▸ **What you need to do**
Write all of the lines below out again, exactly as they stand.

▸ **Given data**
################
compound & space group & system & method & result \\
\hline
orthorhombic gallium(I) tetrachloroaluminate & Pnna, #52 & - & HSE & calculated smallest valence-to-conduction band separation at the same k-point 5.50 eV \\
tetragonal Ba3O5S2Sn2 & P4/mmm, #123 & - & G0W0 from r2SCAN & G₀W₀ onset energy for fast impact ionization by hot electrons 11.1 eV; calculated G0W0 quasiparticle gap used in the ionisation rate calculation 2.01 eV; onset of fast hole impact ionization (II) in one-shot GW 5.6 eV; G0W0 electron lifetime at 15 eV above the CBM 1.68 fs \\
################
▸ **Task solution**
compound & space group & system & method & result \\
\hline
orthorhombic gallium(I) tetrachloroaluminate & Pnna, #52 & - & HSE & calculated smallest valence-to-conduction band separation at the same k-point 5.50 eV \\
tetragonal Ba3O5S2Sn2 & P4/mmm, #123 & - & G0W0 from r2SCAN & G₀W₀ onset energy for fast impact ionization by hot electrons 11.1 eV; calculated G0W0 quasiparticle gap used in the ionisation rate calculation 2.01 eV; onset of fast hole impact ionization (II) in one-shot GW 5.6 eV; G0W0 electron lifetime at 15 eV above the CBM 1.68 fs \\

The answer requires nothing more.